▸ Exercise prompt
Copy each line of the data that has "tension" in it.

━━━ Record set

First-principles data

γ-MoC [P-6m2, hexagonal], under biaxial strain of -1% in the (0001) plane by AM05 → mean density of states in a window of roughly ±0.2 eV centred on EF 0.206 states/eV per atom, avg. Fermi velocity vF 5.754 10⁵ m/s, energy relative to the unstrained structure 5.479 meV atom⁻¹, avg. in-plane stress (+ = tension) -8.418 GPa
Ta-Nb-W-Cu compound Ta₂NbWCu₂ [Cmmm, orthorhombic], constrained to the Ta₂NbWRu₂ lattice by r²SCAN → mean density of states in a window of roughly ±0.2 eV centred on EF 0.600 states/eV per atom, ħω_p (directional average) 3.816 eV, directionally averaged resistivity–mean free path product 14.03 10⁻¹⁶ Ω m²
IrAgIn2 [Pmmm], on the lattice of IrRhIn2 by r²SCAN → mean density of states in a window of roughly ±0.2 eV centred on EF 0.307 states/eV per atom, avg. Fermi velocity vF 7.792 10⁵ m/s, ħω_p (directional average) 6.000 eV, directionally averaged resistivity–mean free path product 12.94 10⁻¹⁶ Ω m²
Ag-Zn-Al compound Ag₄Zn₂Al [I4/mmm, tetragonal] by HSE → mean density of states in a window of roughly ±0.2 eV centred on EF 0.288 states/eV per atom
A15 PtV₃ [Pm-3n, cubic], under biaxial strain of +2.4% in the (001) plane by r²SCAN → mean density of states in a window of roughly ±0.2 eV centred on EF 1.389 states/eV per atom, avg. in-plane stress (+ = tension) 10.42 GPa
Mn-Ga compound MnGa [P2₁3, cubic], external pressure of 15 GPa by r²SCAN → mean density of states in a window of roughly ±0.2 eV centred on EF 0.466 states/eV per atom, near-EF spin polarization -25.24 %, largest local spin magnetic moment μ_spin 3.099 μ_B
VWO₅ (vanadium tungsten oxide) [Amm2, orthorhombic] by optB88-vdW → mean density of states in a window of roughly ±0.2 eV centred on EF 0.345 states/eV per atom, near-EF spin polarization 79.95 %, largest local spin magnetic moment μ_spin 0.819 μ_B
CaPdP (calcium palladium phosphide) [P6₃/mmc, hexagonal] by MS-B86bl → mean density of states in a window of roughly ±0.2 eV centred on EF 0.550 states/eV per atom
HfZrRh6 [P4/mmm], on the lattice of HfNbRh6 by r²SCAN → mean density of states in a window of roughly ±0.2 eV centred on EF 0.754 states/eV per atom
TiZn₅Sb (titanium zinc antimonide) [P4/mmm, tetragonal] by HSE → mean density of states in a window of roughly ±0.2 eV centred on EF 0.442 states/eV per atom
Ru-Rh compound Ru₂Rh [P6₃/mmc, hexagonal] by GGA-PBEsol → mean density of states in a window of roughly ±0.2 eV centred on EF 0.966 states/eV per atom, ħω_p (directional average) 7.872 eV, unscreened plasma energy in the basal plane 8.039 eV, ωp ∥ c 7.528 eV, directionally averaged resistivity–mean free path product 4.814 10⁻¹⁶ Ω m², in-plane ρ0 × λ (⊥ c) 4.673 10⁻¹⁶ Ω m²
WHfS₂Te₂ [P3m1, trigonal] by DFT-LDA → mean density of states in a window of roughly ±0.2 eV centred on EF 0.324 states/eV per atom
Co₃AgC (cobalt silver carbide) [Pm-3m, cubic] by r²SCAN+SOC → mean density of states in a window of roughly ±0.2 eV centred on EF 0.389 states/eV per atom, largest local spin magnetic moment μ_spin 1.601 μ_B, magnitude of the largest atomic orbital magnetic moment 0.089 μ_B
Hf₂CS [R-3m, rhombohedral] by WC → mean density of states in a window of roughly ±0.2 eV centred on EF 0.321 states/eV per atom, avg. Fermi velocity vF 4.211 10⁵ m/s
Mo-Ir-Pt compound Mo₄Ir₃Pt [Cmm2, orthorhombic] by DFT-LDA → mean density of states in a window of roughly ±0.2 eV centred on EF 0.567 states/eV per atom
ZrAs [R3m] by LAK → mean density of states in a window of roughly ±0.2 eV centred on EF 0.247 states/eV per atom, avg. Fermi velocity vF 3.222 10⁵ m/s
NbHf₂C₂N [I4mm, tetragonal] by GGA-PBEsol → mean density of states in a window of roughly ±0.2 eV centred on EF 0.287 states/eV per atom, Hill-averaged shear modulus GH 198.3 GPa, polycrystalline Young's modulus (Hill) 481.5 GPa, C11 546.2 GPa, C12 207.9 GPa, C13 107.1 GPa
Nb-Mo-Rh compound Nb₆MoRh [Cmmm, orthorhombic] by LDA (VWN) → mean density of states in a window of roughly ±0.2 eV centred on EF 0.629 states/eV per atom
TaZr₂CN [C2, monoclinic] by r²SCAN → mean density of states in a window of roughly ±0.2 eV centred on EF 0.320 states/eV per atom
TeO₂ [Aea2, orthorhombic] by SCAN+rVV10 → mean density of states in a window of roughly ±0.2 eV centred on EF 0.040 states/eV per atom
Y-Sc-Ag compound YScAg₂ [P4/mmm, tetragonal] by HSEsol → mean density of states in a window of roughly ±0.2 eV centred on EF 0.553 states/eV per atom, avg. Fermi velocity vF 5.767 10⁵ m/s
Pd-Au-Zn compound Pd₃AuZn₄ [P4/mmm, tetragonal] by r²SCAN → mean density of states in a window of roughly ±0.2 eV centred on EF 0.241 states/eV per atom
Al-Ni compound AlNi [R-3m, rhombohedral] by r²SCAN+rVV10 → mean density of states in a window of roughly ±0.2 eV centred on EF 0.389 states/eV per atom, avg. Fermi velocity vF 6.460 10⁵ m/s
Zn4GaGe [Pmmm] by HSE → mean density of states in a window of roughly ±0.2 eV centred on EF 0.275 states/eV per atom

━━━━━━

▸ Written answer
γ-MoC [P-6m2, hexagonal], under biaxial strain of -1% in the (0001) plane by AM05 → mean density of states in a window of roughly ±0.2 eV centred on EF 0.206 states/eV per atom, avg. Fermi velocity vF 5.754 10⁵ m/s, energy relative to the unstrained structure 5.479 meV atom⁻¹, avg. in-plane stress (+ = tension) -8.418 GPa
A15 PtV₃ [Pm-3n, cubic], under biaxial strain of +2.4% in the (001) plane by r²SCAN → mean density of states in a window of roughly ±0.2 eV centred on EF 1.389 states/eV per atom, avg. in-plane stress (+ = tension) 10.42 GPa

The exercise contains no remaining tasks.